* DIRECTIONS
Find the word "hyperfine" in the records and copy every line where it occurs.
(INPUT DATA Opens)
Computed values

## amorphous phase of InGaZnO₄ (3 K/ps quench), O vacancy (charge +1; the missing O was bonded to 1 In, 1 Ga and 2 Zn; nearest metals Ga at 1.9 Å, Zn at 2.0 Å, Zn at 2.3 Å, In at 2.5 Å and Zn at 3.0 Å)
LAK on r²SCAN geometries results
remark: not checked against measurements; a learned potential made the glass; this form is never the stable one in HSE06
standard deviation of the full EPR spectrum due to In, Ga and H hyperfine splittings: 58.2 mT
RMS field spread σB of the whole In, Ga and H EPR hyperfine pattern about its center of gravity (largest single-nucleus contribution excluded): 18.5 mT
participation ratio (PR) of the spin density as a fraction of a roughly 170-atom cell: 0.052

Computed values

With r2SCAN+rVV10, we obtain for In3 P1 S3 (Cm) a density of 4.26 g cm⁻³ and an E_coh of 3.55 eV per atom. Experimentally, In3 P1 S3 (cubic) has a density of 4.99 g/cm³.

Calculations on gamma′-Cu3Al with DFT-r2SCAN yield a density of 7.50 g cm⁻³, a signed distance to the hull of all other phases (positive above) of -2 meV per atom, an E_coh of 4.02 eV per atom and a total density of states (TDOS) at E_F of 0.32 per eV per atom.

With DFT-r2SCAN, we obtain for bcc niobium a density of 8.57 g cm⁻³, a signed distance to the hull of all other phases (positive above) of 0 meV per atom, an E_coh of 6.43 eV per atom and a total density of states (TDOS) at E_F of 1.42 per eV per atom. Experimentally, it has a density of 8.6 g/cm³ (wire) and a cohesive energy of 7.47 eV per atom (sublimation energy).

Calculations on the Gd-Co compound GdCo2 (Fd-3m) with DFT-r2SCAN yield a density of 9.74 g cm⁻³, a signed distance to the hull of all other phases (positive above) of 8 meV per atom, an E_coh of 4.57 eV per atom and a total density of states (TDOS) at E_F of 1.01 per eV per atom. Experimentally, it has a density of 9.6 g/cm³.

With DFT-r2SCAN, we obtain for strontium cadmium nitride (Sr4Cd2N) (I41/amd) a density of 4.57 g cm⁻³, a signed distance to the hull of all other phases (positive above) of 28 meV per atom, an E_coh of 2.47 eV per atom and a total density of states (TDOS) at E_F of 0.46 per eV per atom.

With DFT-r2SCAN, we obtain for ReBe2 (P63/mmc) a density of 11.61 g cm⁻³, a signed distance to the hull of all other phases (positive above) of -208 meV per atom, an E_coh of 5.45 eV per atom and a total density of states (TDOS) at E_F of 0.33 per eV per atom. Experimentally, ReBe2 (P63/mmc) has a density of 11.632 g/cm³ (X-ray density).

Calculations on the Mn-Fe compound Mn13Fe2 (P-1) with DFT-r2SCAN yield a density of 6.48 g cm⁻³, a signed distance to the hull of all other phases (positive above) of 40 meV per atom, an E_coh of 3.38 eV per atom and a total density of states (TDOS) at E_F of 0.56 per eV per atom.

Calculations on zinc thioaluminate (Fd-3m) with DFT-r2SCAN yield a density of 3.27 g cm⁻³, a signed distance to the hull of all other phases (positive above) of -27 meV per atom and an E_coh of 4.13 eV per atom. Measurements on ZnAl2S4 (Fd-3m) find a density of 3.3 g/cm³ (spinel).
(INPUT DATA Closes)
* RESULT OF THIS EXERCISE
standard deviation of the full EPR spectrum due to In, Ga and H hyperfine splittings: 58.2 mT
RMS field spread σB of the whole In, Ga and H EPR hyperfine pattern about its center of gravity (largest single-nucleus contribution excluded): 18.5 mT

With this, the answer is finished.